## TRY IT
The material below holds a span beginning at the line with "barrier 1.8 eV" and ending at the line with "216 | ML-r2SCAN meta-GGA | -0.1 |". Quote that span exactly, both ends included, and only that span.

## EXTRACTED ENTRIES
junction between In0.5625Ga0.4375As and In0.3125Ga0.6875As0.4375P0.5625, strained to GaAs (001) / ML-HSE06 + spin-orbit coupling / predicted band gap of the first layer 0.69 eV
junction between GaAs0.125Sb0.875 and In0.3125Ga0.6875Sb, strained to InAs (001) / ML-HSE06 + spin-orbit coupling / predicted band gap of the first layer 0.472 eV
junction between CdS0.5Se0.5 and In0.5625Al0.4375As, strained to GaSb (001) / ML-HSE06 + spin-orbit coupling / predicted band gap of the first layer 1.57 eV
junction between In0.75Al0.25As0.3125P0.125Sb0.5625 and Hg0.375Cd0.625S0.25Te0.75, strained to CdTe (001) / ML-HSE06 + spin-orbit coupling / predicted band gap of the first layer 0.260 eV
junction between Si0.1875Ge0.6875Sn0.125 and Si0.625Ge0.375, strained to AlAs0.75P0.25 (001) / ML-HSE06 + spin-orbit coupling / predicted band gap of the first layer 0.549 eV
junction between Al0.75Ga0.25P and Al0.875Ga0.125As0.875P0.125, strained to AlAs0.25P0.75 (001) / ML-HSE06 + spin-orbit coupling / predicted band gap of the first layer 2.13 eV
AlP/Al0.8125Ga0.1875P on GaP(110) / ML-HSE06 + spin-orbit coupling / predicted band gap of the first layer 2.22 eV
junction between Zn0.625Mg0.375Se0.6875Te0.3125 and In0.625Al0.375As0.1875P0.8125, strained to Al0.375Ga0.625As (001) / ML-HSE06 + spin-orbit coupling / predicted band gap of the first layer 2.03 eV
junction between InAs0.9375Sb0.0625 and In0.9375Al0.0625P, strained to GaAs (001) / ML-HSE06 + spin-orbit coupling / predicted band gap of the first layer 0.243 eV
junction between In0.75Ga0.25As and MgSe, strained to InP (001) / ML-HSE06 + spin-orbit coupling / predicted band gap of the first layer 0.455 eV
junction between AlP0.375Sb0.625 and MgS, strained to Si0.75Ge0.25 (001) / ML-HSE06 + spin-orbit coupling / predicted band gap of the first layer 0.87 eV
junction between In0.3125Ga0.6875As0.1875Sb0.8125 and MgSe0.75Te0.25, strained to In0.5Al0.5As (001) / ML-HSE06 + spin-orbit coupling / predicted band gap of the first layer 0.383 eV
junction between GaAs0.6875Sb0.3125 and Al0.9375Ga0.0625P, strained to GaAs (001) / ML-HSE06 + spin-orbit coupling / predicted band gap of the first layer 0.90 eV
junction between Ga0.9375Al0.0625P and Hg0.125Zn0.125Cd0.3125Mg0.4375Se, strained to InP (001) / ML-HSE06 + spin-orbit coupling / predicted band gap of the first layer 0.88 eV
junction between In0.25Ga0.75As0.1875Sb0.8125 and In0.5625Al0.125Ga0.3125As0.25Sb0.75, strained to Zn0.125Cd0.875Se (001) / ML-HSE06 + spin-orbit coupling / predicted band gap of the first layer 0.381 eV
junction between Si0.09375Ge0.90625 and GaAs0.875P0.125, strained to GaAs (001) / ML-HSE06 + spin-orbit coupling / predicted band gap of the first layer 0.79 eV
Learned estimates of DFT results for real and hypothetical materials (not calculations)

With ML-r2SCAN, we obtain for Co6Ge2Si [Amm2] a product of resistivity and electron mean free path along the most favourable axis of 17.1 ×10⁻¹⁶ Ω m².
Calculations on Ir2SrAs2 [P4/nmm] with ML-r2SCAN yield a product of resistivity and electron mean free path along the most favourable axis of 13.8 ×10⁻¹⁶ Ω m².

## glassy Sn0.49Ga0.31W0.2O2.04
ML-r2SCAN+rVV10 results
remark: a learned potential made the glass
material density: 6.23 g/cm3

## amorphous P68Mo16Cu16
ML-DFT (r2SCAN) results
remark: a learned potential made the glass
material density: 5.01 g/cm3

## glassy Ga0.42Te0.33Se0.25
ML-r2SCAN+rVV10 results
remark: a learned potential made the glass
material density: 5.13 g/cm3

## glassy Si0.62Cr0.21Nb0.17
ML-DFT (r2SCAN) results
remark: a learned potential made the glass
material density: 5.35 g/cm3

## glassy Sn0.74Ga0.16In0.1Ox
ML-r2SCAN+rVV10 results
remark: a learned potential made the glass
material density: 6.47 g/cm3

## glassy silicon boron oxynitride (B/(Si+B) = 0.04, N/(N+O) = 0.2)
ML-r2SCAN+rVV10 results
remark: a learned potential made the glass
material density: 2.37 g/cm3

## amorphous La81Zr19 oxide
ML-r2SCAN+rVV10 results
remark: a learned potential made the glass
material density: 6.10 g/cm3

## amorphous Ge18S57Te25
ML-r2SCAN+rVV10 results
remark: a learned potential made the glass
material density: 3.52 g/cm3

## glassy S0.61Te0.21As0.18
ML-r2SCAN+rVV10 results
remark: a learned potential made the glass
material density: 3.50 g/cm3

## amorphous Sn46Al35In19 oxide
ML-r2SCAN+rVV10 results
remark: a learned potential made the glass
material density: 5.72 g/cm3

## glassy Sn0.5In0.26W0.15Al0.09O1.98
ML-r2SCAN+rVV10 results
remark: a learned potential made the glass
material density: 6.51 g/cm3

## glassy tungsten germanium oxynitride (Ge/(W+Ge) = 0.12, N/(N+O) = 0.88)
ML-r2SCAN+rVV10 results
remark: a learned potential made the glass
material density: 9.00 g/cm3

## glassy Zn0.52Ge0.26In0.22O1.37
ML-r2SCAN+rVV10 results
remark: a learned potential made the glass
material density: 5.57 g/cm3

## amorphous Hf58Nb42 oxynitride with 50% N
ML-r2SCAN+rVV10 results
remark: a learned potential made the glass
material density: 8.02 g/cm3

## non-crystalline Fe0.57B0.24Nb0.1P0.09
ML-DFT (r2SCAN) results
remark: a learned potential made the glass
material density: 7.11 g/cm3

## glassy Al0.53B0.25Si0.22O1.61
ML-r2SCAN+rVV10 results
remark: a learned potential made the glass
material density: 2.58 g/cm3

## glassy silicon boron barium oxynitride (B/(Si+B+Ba) = 0.36, Ba/(Si+B+Ba) = 0.26, N/(N+O) = 0.06)
ML-r2SCAN+rVV10 results
remark: a learned potential made the glass
material density: 3.38 g/cm3

## amorphous In69Hf18Ga13 oxide
ML-r2SCAN+rVV10 results
remark: a learned potential made the glass
material density: 7.19 g/cm3

## amorphous Mn60W19Cu21
ML-DFT (r2SCAN) results
remark: a learned potential made the glass
material density: 9.82 g/cm3

## glassy Se0.87Mg0.13
ML-r2SCAN+rVV10 results
remark: a learned potential made the glass
material density: 4.13 g/cm3

## glassy Sn0.82W0.07Ga0.06In0.05O2.02
ML-r2SCAN+rVV10 results
remark: a learned potential made the glass
material density: 6.55 g/cm3

## amorphous Si55S19Se26
ML-r2SCAN+rVV10 results
remark: a learned potential made the glass
material density: 2.76 g/cm3

## glassy Zn0.87Ba0.13Ox
ML-r2SCAN+rVV10 results
remark: a learned potential made the glass
material density: 5.55 g/cm3

## glassy aluminum hafnium silicon oxynitride (Hf/(Al+Hf+Si) = 0.25, Si/(Al+Hf+Si) = 0.12, N/(N+O) = 0.3)
ML-r2SCAN+rVV10 results
remark: a learned potential made the glass
material density: 5.13 g/cm3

cesium tin(IV) bromide (Cs2SnBr6) in Fm-3m by ML-r2SCAN+rVV10 => electron effective mass 0.4 mₑ
As20H12N2O2 in P-1 by ML-r2SCAN+rVV10 => electron effective mass 1.0 mₑ
CdLu2Se4 in Imma by ML-r2SCAN+rVV10 => electron effective mass 0.3 mₑ
SrGeH4 in P2_1 by ML-r2SCAN+rVV10 => electron effective mass 0.5 mₑ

# Output of a DFT surrogate for known or invented materials (not first-principles results)

- AgBS2 [I-42d, No. 122], (110) face, from the bulk band edges: ML-r2SCAN meta-GGA ionization potential 5.7 eV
Properties predicted by machine learning for materials that may not exist

* LiMnSeF<sub>6</sub> [P321], interstitial Li (Li<sub>i</sub>) diffusion, ion charge: 1, path: the easiest: ML-r2SCAN+U on a learned potential's paths diffusion energy barrier 0.3 eV
* GdCuS<sub>2</sub> [P2<sub>1</sub>/c], interstitial Gd (Gd<sub>i</sub>) diffusion, ion charge: 3, path: the easiest: ML-HSE06 on a learned potential's paths diffusion energy barrier 1.3 eV
* SrBiO<sub>2</sub>Cl [I4mm], migration of the O vacancy, ion charge: -2, path: the easiest: ML-HSE06 on a learned potential's paths diffusion energy barrier 0.4 eV
* Mg<sub>2</sub>ZnGe<sub>2</sub>Bi<sub>8</sub>TeSe<sub>16</sub> [P-1], migration of the Mg vacancy, ion charge: 2, path: the easiest: ML-HSE06 on a learned potential's paths diffusion energy barrier 1.4 eV
* CuZnSe<sub>2</sub> [P-4m2], interstitial Cu (Cu<sub>i</sub>) diffusion, ion charge: 2, path: the easiest: ML-r2SCAN+rVV10 on a learned potential's paths diffusion energy barrier 0.2 eV
* GaSnNbO<sub>6</sub> [I-4], migration of the O vacancy, ion charge: -2, path: the easiest: ML-r2SCAN on a learned potential's paths diffusion energy barrier 1.1 eV
* Sc2S3 [R-3c], Sc migration by the interstitial mechanism, charge: 3, path: the easiest: ML-HSE06 on a learned potential's paths diffusion energy barrier 2.1 eV
* ZrMnSn [P6<sub>3</sub>/mmc], migration of the Zr vacancy, path: the easiest: ML-r2SCAN on a learned potential's paths diffusion energy barrier 1.8 eV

{"compound": "Pb₅Be₃Yb₂F₂₈", "space_group": "P1̄", "method": "ML-r2SCAN shifted to the HSE06 gap", "α at 589 nm (direct transitions only) [per μm]": 0}
{"compound": "Se₂₀F₂₀O₆", "space_group": "P1̄", "method": "ML-r2SCAN+rVV10 shifted to the HSE06 gap", "α at 589 nm (direct transitions only) [per μm]": 0}
{"compound": "ZrAgCsSe₃", "space_group": "P2", "method": "ML-r2SCAN+rVV10 shifted to the HSE06 gap", "α at 589 nm (direct transitions only) [per μm]": 4}
{"compound": "SnPrF₇", "space_group": "P2₁", "method": "ML-r2SCAN shifted to the HSE06 gap", "α at 589 nm (direct transitions only) [per μm]": 0}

A fitted model's guesses:

| formula | symmetry | functional | formation energy [eV per atom] |
|---|---|---|---|
| Al6Ni2Bi4Se5 | C2/m | ML-r2SCAN+rVV10 | -0.5 |
| SnCa2SrTe4 | No. 42 | ML-r2SCAN meta-GGA | -1.5 |
| Mo4NH2 | Pbam | ML-r2SCAN meta-GGA | -0.2 |
| Fe16ZrHf8Er3 | No. 216 | ML-r2SCAN meta-GGA | -0.1 |
| V2Ta2BaO11 | No. 166 | ML-r2SCAN+U | -3.0 |
| GaPtMo | No. 194 | ML-DFT (PBEsol) | -0.3 |
| C3H4KN9O3 | No. 2 | ML-r2SCAN+U | -0.2 |
| Cu4Ir3Mn | No. 166 | ML-r2SCAN meta-GGA | 0.0 |
| Al2GaPt3 | No. 12 | ML-r2SCAN meta-GGA | -0.9 |
| BeNbZr2B5 | No. 156 | ML-r2SCAN meta-GGA | -0.9 |
| Y12Zr12CsBr7S5I | No. 38 | ML-r2SCAN+rVV10 | -1.2 |
| Cr2LaRbO8 | No. 119 | ML-r2SCAN meta-GGA | -2.4 |
| ZnCu2O4 | No. 160 | ML-r2SCAN meta-GGA | -0.9 |
| ordered CoGa0.5Al0.5 | No. 225 | ML-r2SCAN+rVV10 | -0.4 |
| CaTiTa2O8 | No. 43 | ML-r2SCAN meta-GGA | -3.3 |
| Na2CaNpF8 | I-4m2 | ML-r2SCAN+U | -3.8 |
| HgI | I4/mmm | ML-r2SCAN+rVV10 | -0.3 |
| AlWTh | No. 216 | ML-r2SCAN meta-GGA | 0.1 |
| MoIn2O6 | No. 150 | ML-r2SCAN+U | -1.9 |
| Ga2Au8Si | No. 12 | ML-r2SCAN meta-GGA | 0.0 |
| Co2Zn13Te | P4/mmm | ML-r2SCAN meta-GGA | 0.0 |
| Co2Fe3Er | No. 191 | ML-r2SCAN meta-GGA | -0.1 |
| Pt6Pd4Ni5In2Mg | No. 164 | ML-r2SCAN meta-GGA | -0.3 |
| Be4MgSO4 | No. 9 | ML-r2SCAN+rVV10 | -2.6 |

At the ML-r2SCAN+rVV10 level, Ge6PbSe8 [R-3] shows a bulk-to-shear modulus ratio of 1.85.

At the ML-r2SCAN meta-GGA level, Ca4PoSe3 [R-3m] shows a Debye temperature ΘD based on the mean phonon frequency ⟨ω⟩ of 268 K.

According to ML-r2SCAN meta-GGA, Au2Ir2PrSi2 [P-6m2] has a solar absorptance of an opaque sample of 44.1 %.

According to ML-r2SCAN+rVV10 shifted to the HSE06 gap, As2CaMgSr [Cmc2_1] has an ideal PCE at 0.5 μm absorber thickness (direct transitions only) of 16.8 %.

According to ML-r2SCAN meta-GGA, Ca8Ga2NPd [Cmmm] has an ε2 at 633 nm of 12.0.

At the ML-r2SCAN+rVV10 level, Cl4HfI2Rb2 [C2/m] shows an energy separation ΔE to the next valence band of 0.038 eV.

According to ML-r2SCAN meta-GGA, CoLa2O6Sn [C2/m] has an amorphous limit of the lattice thermal conductivity of 1.13 W/m-K.

According to ML-r2SCAN+SOC, Al2Ge5O13 [C2/c] has a spin-splitting energy ΔE (CB) of 0.0 meV.

At the ML-r2SCAN meta-GGA level, IrPt4Zn3 [I4/mmm] shows a Poisson's ratio of 0.340.

According to ML-DD-RSH-CAM, Si substituting for Al in Al2GeSb2 [Imm2] (remark: further charges may be stable) has an E_CBM - E(+/0) of 0.04 eV.

According to ML-r2SCAN meta-GGA, ordered SrNi2Sb1.5P0.5 [P-4m2] has an unscreened Drude plasma energy of 3.77 eV.

According to ML-r2SCAN with HSE06 band edges, Sn on Bi's site in Bi2Al4O9 [Pbam] (remark: further charges may be stable) has an E_CBM - E(0/−) of 1.97 eV.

## COMPLETED TASK
* ZrMnSn [P6<sub>3</sub>/mmc], migration of the Zr vacancy, path: the easiest: ML-r2SCAN on a learned potential's paths diffusion energy barrier 1.8 eV

{"compound": "Pb₅Be₃Yb₂F₂₈", "space_group": "P1̄", "method": "ML-r2SCAN shifted to the HSE06 gap", "α at 589 nm (direct transitions only) [per μm]": 0}
{"compound": "Se₂₀F₂₀O₆", "space_group": "P1̄", "method": "ML-r2SCAN+rVV10 shifted to the HSE06 gap", "α at 589 nm (direct transitions only) [per μm]": 0}
{"compound": "ZrAgCsSe₃", "space_group": "P2", "method": "ML-r2SCAN+rVV10 shifted to the HSE06 gap", "α at 589 nm (direct transitions only) [per μm]": 4}
{"compound": "SnPrF₇", "space_group": "P2₁", "method": "ML-r2SCAN shifted to the HSE06 gap", "α at 589 nm (direct transitions only) [per μm]": 0}

A fitted model's guesses:

| formula | symmetry | functional | formation energy [eV per atom] |
|---|---|---|---|
| Al6Ni2Bi4Se5 | C2/m | ML-r2SCAN+rVV10 | -0.5 |
| SnCa2SrTe4 | No. 42 | ML-r2SCAN meta-GGA | -1.5 |
| Mo4NH2 | Pbam | ML-r2SCAN meta-GGA | -0.2 |
| Fe16ZrHf8Er3 | No. 216 | ML-r2SCAN meta-GGA | -0.1 |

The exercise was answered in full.